## [What is required]
Scan the data below. Pull out each line where "coupling" occurs.
==== Supplied data ====
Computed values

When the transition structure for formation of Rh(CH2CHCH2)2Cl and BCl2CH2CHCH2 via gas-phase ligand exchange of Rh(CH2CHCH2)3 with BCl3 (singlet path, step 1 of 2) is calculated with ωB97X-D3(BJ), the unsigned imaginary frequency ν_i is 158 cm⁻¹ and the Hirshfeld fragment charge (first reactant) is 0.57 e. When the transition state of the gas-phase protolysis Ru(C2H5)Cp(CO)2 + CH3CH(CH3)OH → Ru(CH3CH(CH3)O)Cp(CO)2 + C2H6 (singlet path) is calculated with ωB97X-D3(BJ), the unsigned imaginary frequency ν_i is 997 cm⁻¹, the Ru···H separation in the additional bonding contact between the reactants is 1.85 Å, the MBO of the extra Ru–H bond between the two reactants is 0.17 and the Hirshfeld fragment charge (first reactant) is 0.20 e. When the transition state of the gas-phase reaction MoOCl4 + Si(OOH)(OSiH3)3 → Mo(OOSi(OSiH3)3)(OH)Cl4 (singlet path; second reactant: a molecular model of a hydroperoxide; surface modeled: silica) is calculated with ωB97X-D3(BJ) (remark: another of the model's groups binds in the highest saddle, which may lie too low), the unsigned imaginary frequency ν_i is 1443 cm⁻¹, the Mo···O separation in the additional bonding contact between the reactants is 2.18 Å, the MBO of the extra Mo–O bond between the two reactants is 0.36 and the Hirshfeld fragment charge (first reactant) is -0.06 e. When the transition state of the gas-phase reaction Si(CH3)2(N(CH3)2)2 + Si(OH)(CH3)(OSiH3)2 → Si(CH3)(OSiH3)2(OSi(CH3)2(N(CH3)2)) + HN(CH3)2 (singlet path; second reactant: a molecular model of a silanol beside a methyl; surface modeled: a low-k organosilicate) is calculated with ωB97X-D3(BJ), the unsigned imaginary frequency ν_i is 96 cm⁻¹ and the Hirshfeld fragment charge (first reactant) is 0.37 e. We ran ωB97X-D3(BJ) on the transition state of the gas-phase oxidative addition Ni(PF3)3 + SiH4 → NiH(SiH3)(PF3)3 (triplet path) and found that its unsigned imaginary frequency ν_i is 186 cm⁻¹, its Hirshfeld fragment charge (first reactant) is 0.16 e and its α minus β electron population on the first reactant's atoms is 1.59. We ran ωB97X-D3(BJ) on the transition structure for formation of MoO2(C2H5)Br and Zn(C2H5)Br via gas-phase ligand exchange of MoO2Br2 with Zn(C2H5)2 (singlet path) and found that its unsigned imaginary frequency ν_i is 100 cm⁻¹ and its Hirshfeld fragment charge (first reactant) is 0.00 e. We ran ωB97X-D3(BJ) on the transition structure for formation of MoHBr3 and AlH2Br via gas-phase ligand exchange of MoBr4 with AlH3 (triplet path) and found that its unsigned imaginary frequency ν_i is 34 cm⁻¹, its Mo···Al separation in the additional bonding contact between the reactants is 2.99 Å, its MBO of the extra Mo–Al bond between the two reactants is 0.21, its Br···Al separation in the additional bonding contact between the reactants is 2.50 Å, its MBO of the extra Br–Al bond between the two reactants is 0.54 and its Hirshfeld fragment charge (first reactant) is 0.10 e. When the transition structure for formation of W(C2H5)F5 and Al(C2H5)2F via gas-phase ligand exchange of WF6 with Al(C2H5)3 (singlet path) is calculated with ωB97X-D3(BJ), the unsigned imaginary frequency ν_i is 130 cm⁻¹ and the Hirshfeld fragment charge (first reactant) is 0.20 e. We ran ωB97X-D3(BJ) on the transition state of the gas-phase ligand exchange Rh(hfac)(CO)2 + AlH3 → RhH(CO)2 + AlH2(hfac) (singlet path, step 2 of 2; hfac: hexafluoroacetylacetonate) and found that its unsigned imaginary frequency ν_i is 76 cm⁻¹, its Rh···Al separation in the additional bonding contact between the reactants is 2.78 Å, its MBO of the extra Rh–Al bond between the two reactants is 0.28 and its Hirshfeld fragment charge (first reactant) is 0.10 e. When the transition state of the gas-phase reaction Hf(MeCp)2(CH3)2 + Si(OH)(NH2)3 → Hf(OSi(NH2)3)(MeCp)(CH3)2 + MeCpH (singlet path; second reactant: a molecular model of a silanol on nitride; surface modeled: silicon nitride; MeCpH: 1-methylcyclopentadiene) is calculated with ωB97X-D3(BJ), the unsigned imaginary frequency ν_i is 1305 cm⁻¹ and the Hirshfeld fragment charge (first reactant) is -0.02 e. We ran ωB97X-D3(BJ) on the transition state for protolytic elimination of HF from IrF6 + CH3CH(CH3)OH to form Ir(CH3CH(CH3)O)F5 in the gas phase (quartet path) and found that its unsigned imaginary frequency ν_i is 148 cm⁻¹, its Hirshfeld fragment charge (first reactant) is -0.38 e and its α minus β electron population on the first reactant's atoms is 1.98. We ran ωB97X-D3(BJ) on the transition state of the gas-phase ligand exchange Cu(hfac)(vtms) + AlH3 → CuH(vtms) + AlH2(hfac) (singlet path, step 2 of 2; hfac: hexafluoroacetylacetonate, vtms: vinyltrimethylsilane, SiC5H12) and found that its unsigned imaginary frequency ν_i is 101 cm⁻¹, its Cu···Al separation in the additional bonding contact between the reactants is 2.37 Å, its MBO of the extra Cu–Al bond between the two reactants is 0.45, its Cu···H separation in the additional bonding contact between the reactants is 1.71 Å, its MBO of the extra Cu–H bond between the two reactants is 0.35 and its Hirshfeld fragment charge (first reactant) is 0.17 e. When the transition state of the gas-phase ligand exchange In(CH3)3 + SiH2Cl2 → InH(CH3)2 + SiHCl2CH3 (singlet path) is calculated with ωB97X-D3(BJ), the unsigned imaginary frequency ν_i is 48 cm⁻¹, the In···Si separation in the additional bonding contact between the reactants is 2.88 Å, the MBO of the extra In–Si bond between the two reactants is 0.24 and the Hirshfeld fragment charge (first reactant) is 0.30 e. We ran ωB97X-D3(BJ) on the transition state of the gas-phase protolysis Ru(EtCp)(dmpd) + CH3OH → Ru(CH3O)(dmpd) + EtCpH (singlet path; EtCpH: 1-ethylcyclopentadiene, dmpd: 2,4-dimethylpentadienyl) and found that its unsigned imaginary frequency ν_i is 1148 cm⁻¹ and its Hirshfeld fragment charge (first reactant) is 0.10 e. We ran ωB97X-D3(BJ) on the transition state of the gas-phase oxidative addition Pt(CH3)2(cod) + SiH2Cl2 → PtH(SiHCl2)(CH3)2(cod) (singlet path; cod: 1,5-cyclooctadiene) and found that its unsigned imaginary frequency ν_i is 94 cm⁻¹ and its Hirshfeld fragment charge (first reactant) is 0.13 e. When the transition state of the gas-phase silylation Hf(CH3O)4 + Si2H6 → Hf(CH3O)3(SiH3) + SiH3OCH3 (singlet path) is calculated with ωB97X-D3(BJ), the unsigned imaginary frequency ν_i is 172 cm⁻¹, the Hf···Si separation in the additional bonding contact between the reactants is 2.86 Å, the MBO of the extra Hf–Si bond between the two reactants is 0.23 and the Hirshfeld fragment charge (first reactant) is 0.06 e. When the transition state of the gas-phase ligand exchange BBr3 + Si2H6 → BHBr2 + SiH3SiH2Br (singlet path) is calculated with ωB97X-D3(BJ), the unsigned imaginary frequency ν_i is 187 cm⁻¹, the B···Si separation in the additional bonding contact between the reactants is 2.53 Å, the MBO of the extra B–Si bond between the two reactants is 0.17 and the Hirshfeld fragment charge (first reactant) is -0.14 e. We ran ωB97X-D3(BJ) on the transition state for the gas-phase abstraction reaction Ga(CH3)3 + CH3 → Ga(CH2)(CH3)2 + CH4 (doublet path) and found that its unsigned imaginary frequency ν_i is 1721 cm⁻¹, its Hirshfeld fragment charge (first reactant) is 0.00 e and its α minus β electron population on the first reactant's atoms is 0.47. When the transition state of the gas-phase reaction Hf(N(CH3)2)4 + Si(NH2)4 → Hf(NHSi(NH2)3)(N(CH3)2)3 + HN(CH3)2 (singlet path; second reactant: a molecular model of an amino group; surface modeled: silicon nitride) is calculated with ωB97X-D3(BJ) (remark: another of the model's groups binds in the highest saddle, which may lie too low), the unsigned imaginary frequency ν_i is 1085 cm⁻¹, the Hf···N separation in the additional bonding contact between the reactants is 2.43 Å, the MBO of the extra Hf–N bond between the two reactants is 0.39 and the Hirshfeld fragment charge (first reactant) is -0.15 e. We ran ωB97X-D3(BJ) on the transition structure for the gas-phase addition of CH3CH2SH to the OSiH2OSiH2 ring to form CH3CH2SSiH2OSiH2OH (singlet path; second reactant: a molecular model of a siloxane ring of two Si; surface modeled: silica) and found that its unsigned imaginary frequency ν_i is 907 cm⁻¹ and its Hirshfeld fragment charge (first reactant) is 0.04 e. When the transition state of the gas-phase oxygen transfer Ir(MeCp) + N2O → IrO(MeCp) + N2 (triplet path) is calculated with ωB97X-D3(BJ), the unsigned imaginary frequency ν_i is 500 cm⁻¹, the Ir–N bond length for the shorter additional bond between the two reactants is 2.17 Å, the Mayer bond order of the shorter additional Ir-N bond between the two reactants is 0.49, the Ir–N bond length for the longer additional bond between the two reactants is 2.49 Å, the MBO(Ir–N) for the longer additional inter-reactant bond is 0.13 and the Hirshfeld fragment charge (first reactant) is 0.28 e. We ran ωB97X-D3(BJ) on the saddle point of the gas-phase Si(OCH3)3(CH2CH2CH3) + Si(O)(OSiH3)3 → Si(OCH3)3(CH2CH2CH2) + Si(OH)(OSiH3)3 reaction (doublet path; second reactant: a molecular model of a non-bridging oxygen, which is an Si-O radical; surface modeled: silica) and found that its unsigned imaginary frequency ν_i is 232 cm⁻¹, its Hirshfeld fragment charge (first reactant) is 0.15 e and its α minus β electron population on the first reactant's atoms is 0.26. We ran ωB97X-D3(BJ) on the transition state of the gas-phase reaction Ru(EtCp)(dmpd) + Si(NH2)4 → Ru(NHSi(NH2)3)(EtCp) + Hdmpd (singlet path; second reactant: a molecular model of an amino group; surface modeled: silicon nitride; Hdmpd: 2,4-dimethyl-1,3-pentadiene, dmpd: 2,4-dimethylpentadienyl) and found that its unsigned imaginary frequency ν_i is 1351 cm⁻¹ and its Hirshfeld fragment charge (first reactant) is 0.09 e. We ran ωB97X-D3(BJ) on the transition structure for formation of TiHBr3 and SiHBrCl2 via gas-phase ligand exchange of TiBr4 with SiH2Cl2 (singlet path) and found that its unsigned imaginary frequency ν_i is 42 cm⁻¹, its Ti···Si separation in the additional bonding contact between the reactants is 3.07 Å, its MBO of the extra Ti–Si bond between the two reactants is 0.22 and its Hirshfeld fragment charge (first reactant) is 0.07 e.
====
==== Supplied data ====
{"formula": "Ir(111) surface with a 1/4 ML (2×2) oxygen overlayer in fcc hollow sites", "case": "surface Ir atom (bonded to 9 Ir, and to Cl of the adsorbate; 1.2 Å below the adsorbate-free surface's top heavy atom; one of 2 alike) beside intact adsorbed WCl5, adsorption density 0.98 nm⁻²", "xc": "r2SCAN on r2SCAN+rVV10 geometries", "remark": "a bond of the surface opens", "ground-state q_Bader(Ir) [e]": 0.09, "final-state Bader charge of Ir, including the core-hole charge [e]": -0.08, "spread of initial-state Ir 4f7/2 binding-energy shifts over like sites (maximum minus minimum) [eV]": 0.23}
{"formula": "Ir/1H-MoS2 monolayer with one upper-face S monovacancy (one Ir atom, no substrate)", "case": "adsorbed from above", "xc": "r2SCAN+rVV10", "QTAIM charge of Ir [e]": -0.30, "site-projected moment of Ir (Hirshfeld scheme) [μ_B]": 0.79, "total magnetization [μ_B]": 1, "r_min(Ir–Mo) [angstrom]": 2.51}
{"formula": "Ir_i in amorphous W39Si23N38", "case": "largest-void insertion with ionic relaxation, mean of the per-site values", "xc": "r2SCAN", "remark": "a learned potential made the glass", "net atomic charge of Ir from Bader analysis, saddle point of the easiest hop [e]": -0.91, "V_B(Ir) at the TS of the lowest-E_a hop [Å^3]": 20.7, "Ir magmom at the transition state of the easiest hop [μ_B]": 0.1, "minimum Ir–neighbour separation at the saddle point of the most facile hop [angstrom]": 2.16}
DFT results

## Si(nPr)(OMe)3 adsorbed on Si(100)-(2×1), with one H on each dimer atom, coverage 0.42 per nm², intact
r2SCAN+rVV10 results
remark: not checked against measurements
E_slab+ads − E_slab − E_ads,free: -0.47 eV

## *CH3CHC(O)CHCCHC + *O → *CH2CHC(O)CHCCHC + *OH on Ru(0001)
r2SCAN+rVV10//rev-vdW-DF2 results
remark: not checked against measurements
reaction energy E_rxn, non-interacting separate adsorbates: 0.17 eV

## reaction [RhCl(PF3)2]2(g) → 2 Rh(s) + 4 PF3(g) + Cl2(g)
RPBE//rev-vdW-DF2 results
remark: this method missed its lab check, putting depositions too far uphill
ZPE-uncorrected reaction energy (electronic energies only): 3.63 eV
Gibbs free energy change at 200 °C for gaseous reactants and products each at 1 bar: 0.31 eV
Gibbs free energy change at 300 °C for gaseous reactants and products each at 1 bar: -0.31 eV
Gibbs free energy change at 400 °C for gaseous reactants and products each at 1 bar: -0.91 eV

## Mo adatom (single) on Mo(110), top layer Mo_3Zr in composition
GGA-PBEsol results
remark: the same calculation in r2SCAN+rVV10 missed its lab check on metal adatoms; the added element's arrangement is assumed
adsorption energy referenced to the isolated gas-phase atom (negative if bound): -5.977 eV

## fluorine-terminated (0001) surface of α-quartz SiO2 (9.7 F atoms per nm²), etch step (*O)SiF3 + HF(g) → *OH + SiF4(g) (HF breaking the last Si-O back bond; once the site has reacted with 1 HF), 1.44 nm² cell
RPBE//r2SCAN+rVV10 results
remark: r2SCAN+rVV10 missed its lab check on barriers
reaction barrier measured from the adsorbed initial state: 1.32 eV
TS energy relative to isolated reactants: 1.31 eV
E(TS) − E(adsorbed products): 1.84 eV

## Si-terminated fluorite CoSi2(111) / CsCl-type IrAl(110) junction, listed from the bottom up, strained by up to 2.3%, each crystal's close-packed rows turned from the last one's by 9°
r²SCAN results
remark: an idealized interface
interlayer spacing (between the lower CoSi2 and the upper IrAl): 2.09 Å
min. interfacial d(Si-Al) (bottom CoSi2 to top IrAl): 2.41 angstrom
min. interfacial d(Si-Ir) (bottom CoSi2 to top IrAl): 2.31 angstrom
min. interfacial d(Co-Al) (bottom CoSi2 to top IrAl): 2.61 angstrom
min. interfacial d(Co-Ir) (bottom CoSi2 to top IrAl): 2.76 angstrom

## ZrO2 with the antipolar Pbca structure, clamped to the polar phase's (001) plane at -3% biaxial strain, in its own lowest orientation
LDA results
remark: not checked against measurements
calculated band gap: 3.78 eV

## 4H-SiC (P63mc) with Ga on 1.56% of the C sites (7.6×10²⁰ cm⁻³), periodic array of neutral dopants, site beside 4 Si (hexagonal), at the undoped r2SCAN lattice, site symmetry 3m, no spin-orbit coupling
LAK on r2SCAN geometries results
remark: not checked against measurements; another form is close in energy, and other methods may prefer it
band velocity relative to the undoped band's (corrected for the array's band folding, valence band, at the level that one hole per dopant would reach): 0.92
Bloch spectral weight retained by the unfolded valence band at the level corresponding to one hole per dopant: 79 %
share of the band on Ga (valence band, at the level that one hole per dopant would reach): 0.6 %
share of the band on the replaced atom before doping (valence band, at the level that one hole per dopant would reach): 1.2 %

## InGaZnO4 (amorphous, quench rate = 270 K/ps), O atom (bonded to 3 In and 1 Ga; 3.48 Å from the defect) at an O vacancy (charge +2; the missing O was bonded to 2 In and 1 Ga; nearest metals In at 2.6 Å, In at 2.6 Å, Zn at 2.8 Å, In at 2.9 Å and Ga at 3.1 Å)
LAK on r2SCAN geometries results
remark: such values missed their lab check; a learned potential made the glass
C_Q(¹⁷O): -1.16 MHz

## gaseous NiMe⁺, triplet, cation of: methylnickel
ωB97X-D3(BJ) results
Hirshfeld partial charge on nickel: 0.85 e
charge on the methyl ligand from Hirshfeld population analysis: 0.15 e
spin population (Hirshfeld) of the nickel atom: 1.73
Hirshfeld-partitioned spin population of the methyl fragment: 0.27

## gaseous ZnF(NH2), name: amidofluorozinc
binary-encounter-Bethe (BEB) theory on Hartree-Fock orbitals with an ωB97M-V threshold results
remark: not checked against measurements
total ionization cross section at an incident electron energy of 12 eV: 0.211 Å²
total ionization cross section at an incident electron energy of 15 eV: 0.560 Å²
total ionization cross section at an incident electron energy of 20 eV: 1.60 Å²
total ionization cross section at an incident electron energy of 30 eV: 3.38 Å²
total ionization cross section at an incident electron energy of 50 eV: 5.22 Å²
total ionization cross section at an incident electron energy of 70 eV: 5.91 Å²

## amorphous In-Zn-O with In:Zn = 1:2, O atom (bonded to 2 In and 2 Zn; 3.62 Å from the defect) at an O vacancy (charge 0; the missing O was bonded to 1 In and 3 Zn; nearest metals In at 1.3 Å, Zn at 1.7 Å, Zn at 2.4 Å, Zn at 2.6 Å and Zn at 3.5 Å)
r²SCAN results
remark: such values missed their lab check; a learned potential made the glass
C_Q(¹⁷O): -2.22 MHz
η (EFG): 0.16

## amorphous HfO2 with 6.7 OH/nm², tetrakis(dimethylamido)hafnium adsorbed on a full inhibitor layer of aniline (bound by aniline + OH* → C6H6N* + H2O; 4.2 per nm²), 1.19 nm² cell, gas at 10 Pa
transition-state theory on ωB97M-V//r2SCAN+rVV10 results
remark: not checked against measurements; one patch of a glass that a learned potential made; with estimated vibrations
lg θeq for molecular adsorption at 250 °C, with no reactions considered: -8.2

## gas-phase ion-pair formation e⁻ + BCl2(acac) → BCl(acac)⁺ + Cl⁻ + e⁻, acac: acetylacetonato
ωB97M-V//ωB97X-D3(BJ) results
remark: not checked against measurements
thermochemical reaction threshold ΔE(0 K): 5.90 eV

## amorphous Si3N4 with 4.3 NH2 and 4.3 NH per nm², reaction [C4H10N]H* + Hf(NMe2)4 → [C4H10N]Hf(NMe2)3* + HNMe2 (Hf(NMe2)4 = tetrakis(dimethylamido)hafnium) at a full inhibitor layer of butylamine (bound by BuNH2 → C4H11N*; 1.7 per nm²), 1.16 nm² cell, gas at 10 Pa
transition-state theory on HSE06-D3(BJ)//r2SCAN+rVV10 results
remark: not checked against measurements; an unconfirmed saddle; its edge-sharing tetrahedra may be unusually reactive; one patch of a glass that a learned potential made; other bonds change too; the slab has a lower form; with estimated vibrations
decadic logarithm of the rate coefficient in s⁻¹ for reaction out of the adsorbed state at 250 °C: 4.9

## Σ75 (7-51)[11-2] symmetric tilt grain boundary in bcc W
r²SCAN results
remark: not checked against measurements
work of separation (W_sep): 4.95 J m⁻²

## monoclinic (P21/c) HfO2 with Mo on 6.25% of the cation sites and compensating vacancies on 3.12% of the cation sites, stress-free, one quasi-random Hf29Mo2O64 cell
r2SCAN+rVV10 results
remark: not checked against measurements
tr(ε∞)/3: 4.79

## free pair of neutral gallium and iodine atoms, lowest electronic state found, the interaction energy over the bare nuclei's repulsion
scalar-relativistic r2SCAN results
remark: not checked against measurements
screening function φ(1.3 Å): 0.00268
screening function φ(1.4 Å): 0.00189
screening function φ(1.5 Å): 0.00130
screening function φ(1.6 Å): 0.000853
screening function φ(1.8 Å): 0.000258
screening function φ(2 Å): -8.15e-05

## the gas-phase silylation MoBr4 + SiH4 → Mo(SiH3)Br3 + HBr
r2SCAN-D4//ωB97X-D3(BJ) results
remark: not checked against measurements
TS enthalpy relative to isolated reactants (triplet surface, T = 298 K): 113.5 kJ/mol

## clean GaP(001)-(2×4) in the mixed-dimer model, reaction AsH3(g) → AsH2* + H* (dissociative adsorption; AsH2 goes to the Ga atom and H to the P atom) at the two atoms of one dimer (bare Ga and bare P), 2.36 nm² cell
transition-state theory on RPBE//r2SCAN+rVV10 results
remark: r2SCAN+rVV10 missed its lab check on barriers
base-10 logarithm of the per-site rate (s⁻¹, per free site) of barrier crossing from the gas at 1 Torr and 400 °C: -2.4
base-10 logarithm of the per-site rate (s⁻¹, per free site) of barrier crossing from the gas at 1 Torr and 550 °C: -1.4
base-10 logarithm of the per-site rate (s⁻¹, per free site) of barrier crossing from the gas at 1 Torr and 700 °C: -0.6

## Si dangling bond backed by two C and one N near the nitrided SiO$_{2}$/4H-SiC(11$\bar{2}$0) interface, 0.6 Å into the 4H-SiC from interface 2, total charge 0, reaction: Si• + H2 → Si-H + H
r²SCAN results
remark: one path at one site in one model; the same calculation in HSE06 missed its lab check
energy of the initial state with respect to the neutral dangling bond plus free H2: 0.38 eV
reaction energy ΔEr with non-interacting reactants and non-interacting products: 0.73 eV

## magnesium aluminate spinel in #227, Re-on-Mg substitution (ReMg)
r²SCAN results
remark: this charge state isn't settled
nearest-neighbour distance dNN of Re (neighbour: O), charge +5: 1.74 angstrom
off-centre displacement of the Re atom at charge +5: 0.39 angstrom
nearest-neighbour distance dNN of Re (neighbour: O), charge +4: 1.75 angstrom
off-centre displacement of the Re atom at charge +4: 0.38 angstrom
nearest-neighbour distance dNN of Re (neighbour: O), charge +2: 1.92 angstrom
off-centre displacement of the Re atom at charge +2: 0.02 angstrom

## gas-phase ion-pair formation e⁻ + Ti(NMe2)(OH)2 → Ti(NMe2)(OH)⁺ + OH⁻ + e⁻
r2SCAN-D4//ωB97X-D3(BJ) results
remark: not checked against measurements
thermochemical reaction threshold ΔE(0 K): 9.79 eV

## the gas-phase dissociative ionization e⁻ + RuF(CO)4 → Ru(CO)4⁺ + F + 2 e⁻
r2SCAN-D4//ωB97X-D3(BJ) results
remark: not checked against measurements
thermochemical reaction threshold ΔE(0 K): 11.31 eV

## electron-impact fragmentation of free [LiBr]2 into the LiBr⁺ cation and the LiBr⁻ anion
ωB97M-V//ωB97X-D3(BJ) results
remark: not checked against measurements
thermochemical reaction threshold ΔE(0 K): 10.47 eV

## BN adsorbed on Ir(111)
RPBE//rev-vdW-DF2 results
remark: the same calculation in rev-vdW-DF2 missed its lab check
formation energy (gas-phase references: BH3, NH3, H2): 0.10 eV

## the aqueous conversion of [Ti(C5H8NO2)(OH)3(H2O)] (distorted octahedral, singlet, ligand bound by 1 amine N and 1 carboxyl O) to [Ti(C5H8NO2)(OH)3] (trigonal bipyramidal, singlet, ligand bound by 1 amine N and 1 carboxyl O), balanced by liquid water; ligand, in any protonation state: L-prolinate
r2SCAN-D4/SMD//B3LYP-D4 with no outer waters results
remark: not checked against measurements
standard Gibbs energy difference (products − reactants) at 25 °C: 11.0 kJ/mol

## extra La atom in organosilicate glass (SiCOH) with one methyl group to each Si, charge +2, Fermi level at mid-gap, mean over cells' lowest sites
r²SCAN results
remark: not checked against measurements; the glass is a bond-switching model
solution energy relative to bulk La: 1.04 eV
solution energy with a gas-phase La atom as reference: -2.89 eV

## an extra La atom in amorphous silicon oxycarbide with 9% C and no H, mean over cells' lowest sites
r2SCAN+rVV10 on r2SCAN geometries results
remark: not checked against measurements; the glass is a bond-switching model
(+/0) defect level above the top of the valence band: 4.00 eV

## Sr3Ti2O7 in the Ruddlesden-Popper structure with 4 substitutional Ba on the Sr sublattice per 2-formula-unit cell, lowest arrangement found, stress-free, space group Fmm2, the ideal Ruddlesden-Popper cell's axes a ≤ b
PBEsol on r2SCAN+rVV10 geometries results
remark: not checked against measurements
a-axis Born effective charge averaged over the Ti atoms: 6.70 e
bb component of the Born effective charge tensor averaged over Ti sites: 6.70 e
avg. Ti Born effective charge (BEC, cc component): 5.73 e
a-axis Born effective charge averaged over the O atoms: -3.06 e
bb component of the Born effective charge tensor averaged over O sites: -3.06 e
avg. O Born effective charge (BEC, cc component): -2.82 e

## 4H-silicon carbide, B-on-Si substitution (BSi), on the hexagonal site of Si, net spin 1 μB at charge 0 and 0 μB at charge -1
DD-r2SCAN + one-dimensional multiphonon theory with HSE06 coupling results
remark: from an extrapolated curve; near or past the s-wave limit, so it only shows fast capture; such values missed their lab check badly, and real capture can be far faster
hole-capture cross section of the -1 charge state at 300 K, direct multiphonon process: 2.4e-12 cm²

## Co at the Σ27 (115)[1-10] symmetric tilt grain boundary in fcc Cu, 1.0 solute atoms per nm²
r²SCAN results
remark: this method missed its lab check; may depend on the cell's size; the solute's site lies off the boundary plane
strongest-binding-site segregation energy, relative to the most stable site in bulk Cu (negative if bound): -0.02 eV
====
==== Supplied data ====
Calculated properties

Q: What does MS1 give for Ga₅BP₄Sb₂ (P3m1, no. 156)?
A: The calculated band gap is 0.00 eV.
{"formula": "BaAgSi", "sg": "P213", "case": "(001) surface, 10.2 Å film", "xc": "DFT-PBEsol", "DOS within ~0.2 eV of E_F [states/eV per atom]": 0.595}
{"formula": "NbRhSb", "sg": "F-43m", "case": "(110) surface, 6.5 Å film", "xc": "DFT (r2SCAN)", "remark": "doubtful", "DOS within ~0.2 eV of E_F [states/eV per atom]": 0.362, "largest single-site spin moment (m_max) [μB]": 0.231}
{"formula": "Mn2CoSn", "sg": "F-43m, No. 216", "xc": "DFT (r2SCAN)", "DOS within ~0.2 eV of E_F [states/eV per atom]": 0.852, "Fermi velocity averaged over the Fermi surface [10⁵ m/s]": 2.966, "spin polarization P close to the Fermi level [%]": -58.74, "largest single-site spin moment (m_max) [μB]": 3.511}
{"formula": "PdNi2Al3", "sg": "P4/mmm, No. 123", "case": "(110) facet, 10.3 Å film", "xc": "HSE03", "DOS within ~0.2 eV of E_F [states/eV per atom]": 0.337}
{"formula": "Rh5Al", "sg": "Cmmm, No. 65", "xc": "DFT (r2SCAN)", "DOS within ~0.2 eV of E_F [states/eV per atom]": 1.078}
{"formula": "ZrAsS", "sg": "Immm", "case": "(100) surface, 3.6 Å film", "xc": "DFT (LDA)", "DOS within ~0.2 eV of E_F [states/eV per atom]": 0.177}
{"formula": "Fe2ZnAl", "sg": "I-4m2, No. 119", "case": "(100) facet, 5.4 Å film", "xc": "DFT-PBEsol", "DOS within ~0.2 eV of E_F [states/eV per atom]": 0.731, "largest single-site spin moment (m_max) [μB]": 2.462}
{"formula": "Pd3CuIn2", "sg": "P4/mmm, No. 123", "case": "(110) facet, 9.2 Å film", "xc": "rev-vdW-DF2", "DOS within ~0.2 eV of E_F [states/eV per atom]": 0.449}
====
## [Result of this exercise]
## 4H-SiC (P63mc) with Ga on 1.56% of the C sites (7.6×10²⁰ cm⁻³), periodic array of neutral dopants, site beside 4 Si (hexagonal), at the undoped r2SCAN lattice, site symmetry 3m, no spin-orbit coupling
DD-r2SCAN + one-dimensional multiphonon theory with HSE06 coupling results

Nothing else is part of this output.